Task details:
Having found the line that holds "O 4.397 5.501 23.358", give that line and all lines after it again, word for word, through the end of the data below.

━━━━━ Entries supplied ━━━━━

O 1.744 0.599 5.402
In 8.386 4.995 5.404
O 4.754 4.632 5.455
O 7.274 3.199 5.607
O 2.663 9.051 5.705
O 10.628 9.87 5.811
O 4.245 1.94 5.902
O 8.605 7.02 5.94
Zn 4.973 9.355 5.929
O 0.188 7.047 6.134
In 7.88 1.266 6.336
O 10.087 1.891 6.324
O 1.847 3.597 6.26
Zn 10.85 3.687 6.303
Ga 3.134 5.015 6.265
Ga 1.901 7.563 6.494
Ga 5.61 3.528 6.722
O 6.173 7.958 6.882
In 1.949 10.524 7.244
O 9.431 4.801 7.316
O 3.02 6.421 7.435
O 8.169 10.507 7.398
Ga 9.971 6.686 7.516
Ga 4.476 0.993 7.621
O 6.108 1.843 7.618
O 4.236 10.172 7.574
O 6.56 4.939 7.664
Zn 10.023 9.867 7.655
Ga 7.478 8.855 7.804
O 3.975 3.923 7.897
O 2.722 1.281 8.189
O 1.573 8.664 8.181
Zn 10.332 1.697 8.328
Zn 5.621 6.636 8.32
Ga 2.368 3.049 8.432
O 9.172 8.182 8.382
O 0.283 0.023 8.545
O 8.451 2.221 8.474
Ga 7.946 4.044 8.562
O 0.536 3.278 8.73
O 0.323 6.218 8.797
Ga 6.787 1.462 9.411
In 2.284 6.986 9.373
O 4.347 7.659 9.486
O 6.809 9.136 9.517
Ga 10.755 4.705 9.628
O 5.017 0.742 9.72
In 4.734 9.651 9.718
Zn 4.793 4.122 9.795
O 6.578 3.316 9.902
O 8.914 4.866 9.944
Zn 0.966 9.691 9.999
O 3.083 3.06 10.242
O 6.281 6.135 10.412
O 3.473 5.577 10.568
In 8.462 9.353 10.727
O 2.852 10.179 10.804
O 7.697 0.688 10.863
In 3.139 1.186 11.038
O 10.323 10.287 10.995
O 1.444 8.043 11.065
Ga 7.915 5.875 11.188
O 9.746 2.543 11.341
O 0.519 5.002 11.296
Ga 4.771 6.739 11.296
Zn 2.346 4.307 11.53
O 8.998 7.323 11.552
Ga 10.591 0.951 11.697
In 7.715 2.809 11.691
O 1.22 1.702 12.03
O 4.765 8.461 12.064
O 5.703 2.506 12.35
In 0.205 6.968 12.292
Zn 10.507 3.905 12.555
O 7.629 4.701 12.597
O 7.505 9.389 12.639
Zn 7.506 0.278 12.823
In 2.761 8.947 12.754
O 3.5 1.294 13.116
O 4.59 5.749 13.085
O 2.209 6.92 13.409
O 5.712 0.049 13.483
Si 5.053 1.545 13.543
O 2.454 4.26 13.467
Zn 8.548 7.935 13.484
O 10.359 8.546 13.512
O 10.169 0.34 13.623
O 10.256 5.669 13.584
Ga 5.785 9.085 13.56
O 8.12 1.859 13.76
O 1.44 10.096 13.838
In 5.94 4.216 13.893
Si 3.149 5.692 13.926
In 1.846 2.264 14.07
N 10.636 2.96 14.245
Si 10.911 9.89 14.21
O 6.881 7.707 14.448
Si 9.535 1.673 14.512
O 4.159 9.087 14.575
O 5.181 2.499 14.81
Si 9.996 5.407 15.15
O 9.813 3.756 15.255
O 6.368 5.26 15.538
O 3.466 5.669 15.51
O 8.753 6.33 15.624
Si 7.132 6.628 15.691
O 10.338 9.824 15.729
O 2.107 2.027 16.02
O 9.605 1.263 16.056
O 0.261 5.73 16.08
Si 4.131 9.671 16.113
O 5.438 10.612 16.245
O 2.808 10.511 16.476
O 7.896 10.52 16.734
Si 9.48 10.787 16.726
O 4.458 3.736 17.048
Si 3.67 5.124 17.039
Si 2.537 0.985 17.144
O 6.735 7.355 17.074
O 4.321 8.487 17.181
Si 6.514 0.146 17.319
O 6.39 1.764 17.41
Si 0.665 5.515 17.63
O 2.184 4.971 17.684
Si 5.035 2.523 17.928
Si 5.355 7.491 17.923
O 3.868 1.404 17.979
O 4.543 6.104 17.99
O 10.06 10.671 18.208
O 1.37 0.881 18.251
O 0.558 6.99 18.294
O 10.65 4.517 18.418
O 6.321 10.578 18.819
Si 0.009 0.68 19.056
O 10.143 2.039 19.208
O 5.382 3.104 19.408
O 5.809 8.061 19.378
O 2.57 8.065 19.647
Si 10.396 3.549 19.7
Si 1.106 7.376 19.752
Si 5.833 9.584 19.979
O 3.161 4.105 20.421
O 4.305 9.892 20.417
O 0.34 0.053 20.498
O 0.122 8.419 20.502
O 0.707 3.486 20.638
O 9.156 4.067 20.634
O 1.254 6.022 20.612
Si 4.732 3.86 20.662
O 5.358 5.341 20.905
Si 3.292 8.755 20.929
Si 1.782 4.58 21.09
O 6.704 9.768 21.32
Si 0.595 9.721 21.362
O 4.011 7.574 21.785
O 2.145 9.501 21.787
O 4.943 2.988 22.008
Si 5.032 6.367 22.112
Si 8.831 3.956 22.218
O 7.534 3.035 22.483
O 6.456 6.998 22.497
O 1.934 4.684 22.691
O 10.79 9.852 22.734
Si 6.721 10.374 22.839
O 6.055 0.844 22.91
O 8.546 5.414 22.922
O 8.891 8.052 22.859
Si 6.106 2.445 22.983
O 10.153 3.417 22.981
Si 7.872 6.865 23.216
O 8.298 10.611 23.17
O 4.397 5.501 23.358
Si 9.413 9.484 23.439
Si 2.934 5.014 23.901
O 6.032 9.405 23.916
O 5.791 2.935 24.503
Si 10.55 3.424 24.554
O 2.384 6.298 24.747
O 0.712 2.33 24.816
O 2.963 3.646 24.788
O 7.623 6.881 24.835
O 9.692 9.415 25.023
O 2.825 9.055 25.096
O 2.958 0.885 25.159
O 10.889 4.91 25.17
O 9.111 3.157 25.303
Si 2.217 2.339 25.431
In 8.713 5.247 25.676
Si 2.764 7.541 25.718
In 6.229 8.411 25.651
Si 3.107 10.44 25.931
Si 5.937 3.218 26.086
O 4.323 7.271 26.203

━━━━━

Task output:
O 4.397 5.501 23.358
Si 9.413 9.484 23.439
Si 2.934 5.014 23.901
O 6.032 9.405 23.916
O 5.791 2.935 24.503
Si 10.55 3.424 24.554
O 2.384 6.298 24.747
O 0.712 2.33 24.816
O 2.963 3.646 24.788
O 7.623 6.881 24.835
O 9.692 9.415 25.023
O 2.825 9.055 25.096
O 2.958 0.885 25.159
O 10.889 4.91 25.17
O 9.111 3.157 25.303
Si 2.217 2.339 25.431
In 8.713 5.247 25.676
Si 2.764 7.541 25.718
In 6.229 8.411 25.651
Si 3.107 10.44 25.931
Si 5.937 3.218 26.086
O 4.323 7.271 26.203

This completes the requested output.